**What you should do**.
Word for word, restate every line of the listing that follows.

**Supplied records**.

Output of a DFT surrogate for known or invented materials (not calculations).

formula	symmetry	theory	mean phonon frequency [1/cm]
trigonal ScGa2RhO6	P3m1, No. 156	ML-r²SCAN	389
orthorhombic RbNdHgTe3	Cmcm, No. 63	ML-r2SCAN+rVV10	82
monoclinic ScSbO4	P21/c, No. 14	ML-r²SCAN	395
SrIrO3	Pnma	ML-r²SCAN	297
rhombohedral Pr6Lu2Pb4WO19	R-3, No. 148	ML-r²SCAN	270
orthorhombic silver thiophosphate (Ag3PS4)	Pmn21, No. 31	ML-r²SCAN	198
rhombohedral La2GaAlO6	R-3, No. 148	ML-r2SCAN+U	344
monoclinic ScGa2AlO6	C2/c, No. 15	ML-r²SCAN	412
orthorhombic VAgB	Pnma, No. 62	ML-r²SCAN	308
MgNi4Mo3O10	Pm	ML-r2SCAN+U	359
rhombohedral Ni3AuSi6	R-3m, No. 166	ML-r²SCAN	265
Cs4GaSn2SbTe10	P-1	ML-r2SCAN+rVV10	87
Y2ScAlV2O11	R-3	ML-r2SCAN+U	392
hexagonal Sc2O2Se	P63/mmc, No. 194	ML-r²SCAN	305
hexagonal LaSc2Ga6	P6/mmm, No. 191	ML-r²SCAN	148
Mg4Te3Se	P-4m2	ML-r²SCAN	165
monoclinic K2Li2P2O7	C2/c, No. 15	ML-r²SCAN	456
hexagonal Th2CaP	P63/mmc, No. 194	ML-r²SCAN	133
trigonal Ti3Pt2FeO9	P-3m1, No. 164	ML-r2SCAN+U	353
tetragonal Ti2NiLuO6	I4/m, No. 87	ML-r2SCAN+U	350
Sc2WO6	I41/acd	ML-r²SCAN	381
monoclinic Ta3NbAg4O16	Cm, No. 8	ML-r²SCAN	354
monoclinic Ca2CrAsO6	P21/m, No. 11	ML-r2SCAN+U	371
rhombohedral Y2SnSe	R-3m, No. 166	ML-r²SCAN	129
monoclinic BeCd3S4	P21, No. 4	ML-r2SCAN+rVV10	224
SrBiGaO4	P21/m	ML-r²SCAN	295
orthorhombic Ca3IrO6	Ama2, No. 40	ML-r²SCAN	334
triclinic C17H19N	P-1, No. 2	ML-r2SCAN+rVV10	1122
rhombohedral KPb2InBr6	R3, No. 146	ML-r2SCAN+rVV10	77
orthorhombic Zr3Al4Si4	Immm, No. 71	ML-r²SCAN	247
tetragonal NaFeSe2	I-42d, No. 122	ML-r²SCAN	151
rhombohedral Ba2SrC6O6N6	R-3, No. 148	ML-r²SCAN	631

**Answer for this exercise**.
Output of a DFT surrogate for known or invented materials (not calculations).

formula	symmetry	theory	mean phonon frequency [1/cm]
trigonal ScGa2RhO6	P3m1, No. 156	ML-r²SCAN	389
orthorhombic RbNdHgTe3	Cmcm, No. 63	ML-r2SCAN+rVV10	82
monoclinic ScSbO4	P21/c, No. 14	ML-r²SCAN	395
SrIrO3	Pnma	ML-r²SCAN	297
rhombohedral Pr6Lu2Pb4WO19	R-3, No. 148	ML-r²SCAN	270
orthorhombic silver thiophosphate (Ag3PS4)	Pmn21, No. 31	ML-r²SCAN	198
rhombohedral La2GaAlO6	R-3, No. 148	ML-r2SCAN+U	344
monoclinic ScGa2AlO6	C2/c, No. 15	ML-r²SCAN	412
orthorhombic VAgB	Pnma, No. 62	ML-r²SCAN	308
MgNi4Mo3O10	Pm	ML-r2SCAN+U	359
rhombohedral Ni3AuSi6	R-3m, No. 166	ML-r²SCAN	265
Cs4GaSn2SbTe10	P-1	ML-r2SCAN+rVV10	87
Y2ScAlV2O11	R-3	ML-r2SCAN+U	392
hexagonal Sc2O2Se	P63/mmc, No. 194	ML-r²SCAN	305
hexagonal LaSc2Ga6	P6/mmm, No. 191	ML-r²SCAN	148
Mg4Te3Se	P-4m2	ML-r²SCAN	165
monoclinic K2Li2P2O7	C2/c, No. 15	ML-r²SCAN	456
hexagonal Th2CaP	P63/mmc, No. 194	ML-r²SCAN	133
trigonal Ti3Pt2FeO9	P-3m1, No. 164	ML-r2SCAN+U	353
tetragonal Ti2NiLuO6	I4/m, No. 87	ML-r2SCAN+U	350
Sc2WO6	I41/acd	ML-r²SCAN	381
monoclinic Ta3NbAg4O16	Cm, No. 8	ML-r²SCAN	354
monoclinic Ca2CrAsO6	P21/m, No. 11	ML-r2SCAN+U	371
rhombohedral Y2SnSe	R-3m, No. 166	ML-r²SCAN	129
monoclinic BeCd3S4	P21, No. 4	ML-r2SCAN+rVV10	224
SrBiGaO4	P21/m	ML-r²SCAN	295
orthorhombic Ca3IrO6	Ama2, No. 40	ML-r²SCAN	334
triclinic C17H19N	P-1, No. 2	ML-r2SCAN+rVV10	1122
rhombohedral KPb2InBr6	R3, No. 146	ML-r2SCAN+rVV10	77
orthorhombic Zr3Al4Si4	Immm, No. 71	ML-r²SCAN	247
tetragonal NaFeSe2	I-42d, No. 122	ML-r²SCAN	151
rhombohedral Ba2SrC6O6N6	R-3, No. 148	ML-r²SCAN	631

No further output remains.